● Task objective
The lines below that include the word "structures" are to be reported.
───── Dataset records ─────
Relaxed structures from a DFT study of the aqueous equilibrium [Ni(H2O)6]²⁺ ⇌ [Ni(OH)(H2O)5]⁺ + H⁺

They can include metastable forms and fragments. Learned potentials proposed many of the starting structures.

A dissolved species (12 H, 1 Ni and 6 O atoms, charge +2, triplet), relaxed in B3LYP-D4 in a continuum of water:
19
pbc="F F F"
Ni 0 0 0.001
O 0.146 -1.219 1.684
O 0.489 -1.646 -1.18
O 2.035 0.415 0.18
O -0.147 1.219 -1.683
O -0.488 1.648 1.181
O -2.035 -0.414 -0.18
H -0.62 -1.182 2.281
H 0.917 -1.023 2.241
H 0.33 -2.501 -0.746
H 0.014 -1.693 -2.026
H 2.261 1.359 0.164
H 2.578 0.006 -0.514
H -0.918 1.02 -2.24
H 0.619 1.184 -2.279
H -0.331 2.501 0.745
H -0.01 1.696 2.025
H -2.261 -1.359 -0.172
H -2.578 -0.012 0.518

A dissolved species (12 H, 1 Ni and 6 O atoms, charge +2, triplet), relaxed in B3LYP-D4 in a continuum of water:
19
pbc="F F F"
Ni 0 0 -0.002
O -1.945 0.737 0.122
O 0.247 0.165 2.061
O 1.944 -0.736 -0.125
O 0.759 1.917 -0.295
O -0.246 -0.164 -2.065
O -0.761 -1.916 0.292
H 0.24 1.075 2.399
H -0.245 -1.075 -2.402
H -2.119 1.291 0.901
H 0.217 2.629 0.083
H -0.215 -2.629 -0.079
H 2.221 -1.252 0.65
H -0.422 -0.311 2.581
H 1.651 2.05 0.069
H -1.65 -2.051 -0.075
H 0.428 0.306 -2.584
H -2.217 1.271 -0.642
H 2.113 -1.309 -0.892

A dissolved species (12 H, 1 Ni and 6 O atoms, charge +2, triplet), relaxed in B3LYP-D4 in a continuum of water:
19
pbc="F F F"
Ni 0.002 0 -0.003
O -1.978 0.553 0.35
O 0.619 1.808 0.833
O -0.193 0.78 -1.927
O -0.5 -1.878 -0.758
O 0.06 -0.852 1.9
O 2.005 -0.409 -0.411
H -2.59 0.346 -0.375
H -2.357 0.127 1.137
H 1.276 2.291 0.305
H -0.112 2.434 0.969
H 0.661 0.944 -2.361
H -0.668 1.627 -1.969
H -1.152 -2.365 -0.226
H -0.877 -1.839 -1.653
H 0.489 -1.723 1.939
H 0.53 -0.304 2.55
H 2.17 -1.345 -0.614
H 2.614 -0.192 0.314

A dissolved species (12 H, 1 Ni and 6 O atoms, charge +2, triplet), relaxed in B3LYP-D4 in a continuum of water:
19
pbc="F F F"
Ni -0.026 0.017 0.07
O -0.901 0.731 1.826
O 0.84 1.877 -0.307
O 1.658 -0.475 1.193
O -0.981 -1.806 0.404
O 0.89 -0.841 -1.597
O -1.697 0.627 -1.017
H -0.419 1.477 2.219
H -1.805 1.059 1.687
H 1.809 1.874 -0.246
H 0.638 2.249 -1.181
H 2.168 -1.214 0.823
H 1.463 -0.731 2.109
H -0.455 -2.584 0.154
H -1.227 -1.952 1.333
H 0.265 -1.115 -2.289
H 1.512 -0.24 -2.04
H -2.237 -0.114 -1.339
H -1.496 1.159 -1.804

A dissolved species with 12 outer waters (36 H, 1 Ni and 18 O atoms, charge +2, triplet), relaxed in B3LYP-D4 in a continuum of water:
55
pbc="F F F"
Ni 0.05 -0.016 0.071
O -0.85 0.425 1.93
O 1.14 1.779 0.084
O 1.573 -0.977 1.158
O -1.084 -1.798 0.063
O 0.948 -0.565 -1.761
O -1.474 1.001 -0.962
H -0.397 1.2 2.344
H -1.789 0.711 1.769
H 2.126 1.681 0.04
H 0.87 2.36 -0.667
H 2.326 -1.197 0.552
H 1.243 -1.832 1.524
H -1.03 -2.227 -0.824
H -0.71 -2.438 0.717
H 0.388 -1.239 -2.214
H 1.091 0.15 -2.426
H -2.005 0.45 -1.589
H -1.103 1.753 -1.479
O 3.818 1.389 0.318
H 3.703 1.242 1.291
H 4.458 2.11 0.222
O 3.498 -1.169 -0.748
H 2.721 -1.024 -1.328
H 3.783 -0.262 -0.499
O -0.946 -2.339 -2.596
H -1.78 -1.835 -2.753
H -0.99 -3.143 -3.134
O 0.033 2.973 -2.086
H 0.538 2.55 -2.82
H -0.119 3.896 -2.336
O 1.448 1.328 -3.716
H 1.116 1.073 -4.592
H 2.396 1.498 -3.843
O 2.979 0.746 2.853
H 2.455 0.056 2.388
H 2.322 1.453 3.011
O -3.809 -1.397 0.14
H -2.862 -1.653 0.245
H -4.331 -2.158 0.434
O 0.746 2.501 2.689
H 0.457 3.389 2.949
H 0.908 2.531 1.718
O -3.339 1.167 1.137
H -3.701 0.278 0.926
H -2.85 1.39 0.318
O -3.086 -0.673 -2.412
H -3.752 -0.341 -3.032
H -3.574 -0.974 -1.609
O 0.159 -3.116 2.072
H -0.271 -2.705 2.867
H 0.359 -4.038 2.289
O -0.953 -1.511 3.917
H -1.883 -1.66 4.147
H -0.966 -0.789 3.244

A dissolved species with 12 outer waters (36 H, 1 Ni and 18 O atoms, charge +2, triplet), relaxed in B3LYP-D4 in a continuum of water:
55
pbc="F F F"
Ni -0.774 0.524 -0.214
O -1.266 1.275 1.683
O 0.293 2.288 -0.724
O 0.942 -0.359 0.612
O -1.917 -1.206 0.127
O -0.283 -0.209 -2.14
O -2.429 1.571 -0.976
H -1.158 2.26 1.686
H -2.211 1.079 1.928
H 1.272 2.126 -0.706
H 0.055 2.511 -1.649
H 1.218 -1.213 0.186
H 0.831 -0.533 1.573
H -1.574 -1.957 -0.418
H -1.95 -1.519 1.068
H -0.565 -1.145 -2.229
H 0.696 -0.23 -2.303
H -3.262 1.047 -0.963
H -2.261 1.858 -1.895
O 3.721 -4.211 0.103
H 4.502 -3.749 0.446
H 3.412 -4.75 0.85
O 0.154 -0.429 3.243
H -0.323 0.366 2.903
H 0.628 -0.151 4.04
O 1.773 -2.498 -0.817
H 2.178 -1.916 -1.498
H 2.485 -3.097 -0.488
O -0.761 -2.888 -1.628
H 0.189 -2.966 -1.358
H -1.022 -3.733 -2.022
O -4.4 -0.182 -0.308
H -3.623 -0.786 -0.247
H -5.095 -0.666 -0.777
O -2.126 -1.848 2.753
H -1.281 -1.503 3.125
H -2.217 -2.759 3.069
O 4.989 2.59 0.686
H 5.704 1.972 0.907
H 4.806 3.057 1.518
O -0.619 3.888 1.329
H -1.342 4.471 1.053
H -0.248 3.523 0.493
O 2.409 -0.366 -2.471
H 2.741 0.33 -1.852
H 2.834 -0.208 -3.327
O -3.738 0.44 2.387
H -4.172 0.269 1.525
H -3.362 -0.429 2.641
O -0.956 2.251 -3.236
H -0.932 2.572 -4.15
H -0.724 1.3 -3.266
O 2.8 1.388 -0.45
H 3.577 1.795 0.003
H 2.381 0.758 0.175

A dissolved species with 12 outer waters (36 H, 1 Ni and 18 O atoms, charge +2, triplet), relaxed in B3LYP-D4 in a continuum of water:
55
pbc="F F F"
Ni 0.224 0.089 0.287
O -0.557 0.714 2.143
O 0.902 2.035 0.011
O 2.017 -0.537 1.231
O -0.533 -1.887 0.603
O 1.046 -0.65 -1.491
O -1.572 0.659 -0.659
H 0.113 1.191 2.696
H -1.306 1.344 1.993
H 1.775 2.173 0.444
H 0.999 2.349 -0.921
H 2.281 -1.386 0.821
H 1.905 -0.745 2.202
H 0.199 -2.51 0.406
H -0.751 -2.015 1.559
H 0.397 -0.809 -2.219
H 1.784 -0.104 -1.875
H -2.089 -0.154 -0.886
H -1.432 1.108 -1.529
O -0.884 -1.138 -3.365
H -0.763 -1.788 -4.073
H -1.561 -1.51 -2.745
O -2.688 2.186 1.335
H -2.518 3.131 1.202
H -2.443 1.756 0.482
O -2.512 -1.794 -1.308
H -3.391 -2.229 -1.198
H -1.928 -2.106 -0.583
O 1.718 -0.981 3.868
H 0.806 -1.34 3.884
H 1.612 -0.025 4.055
O -4.991 -2.963 -1.128
H -5.576 -2.536 -0.483
H -4.971 -3.895 -0.857
O -0.957 -1.701 3.288
H -1.756 -1.913 3.793
H -1.023 -0.748 3.039
O 1.911 -2.93 -0.242
H 1.748 -2.304 -0.982
H 2.356 -3.703 -0.619
O 1.43 1.803 3.648
H 2.148 2.018 3.009
H 1.323 2.58 4.216
O 1.11 2.82 -2.595
H 0.266 2.447 -2.955
H 1.13 3.756 -2.841
O 3.182 1.912 1.522
H 3.099 0.945 1.367
H 4.111 2.144 1.375
O -1.186 1.55 -3.229
H -1.109 0.604 -3.504
H -1.928 1.923 -3.729
O 3.025 0.889 -2.473
H 3.356 0.607 -3.339
H 2.454 1.673 -2.654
─────
● Reply
Relaxed structures from a DFT study of the aqueous equilibrium [Ni(H2O)6]²⁺ ⇌ [Ni(OH)(H2O)5]⁺ + H⁺
They can include metastable forms and fragments. Learned potentials proposed many of the starting structures.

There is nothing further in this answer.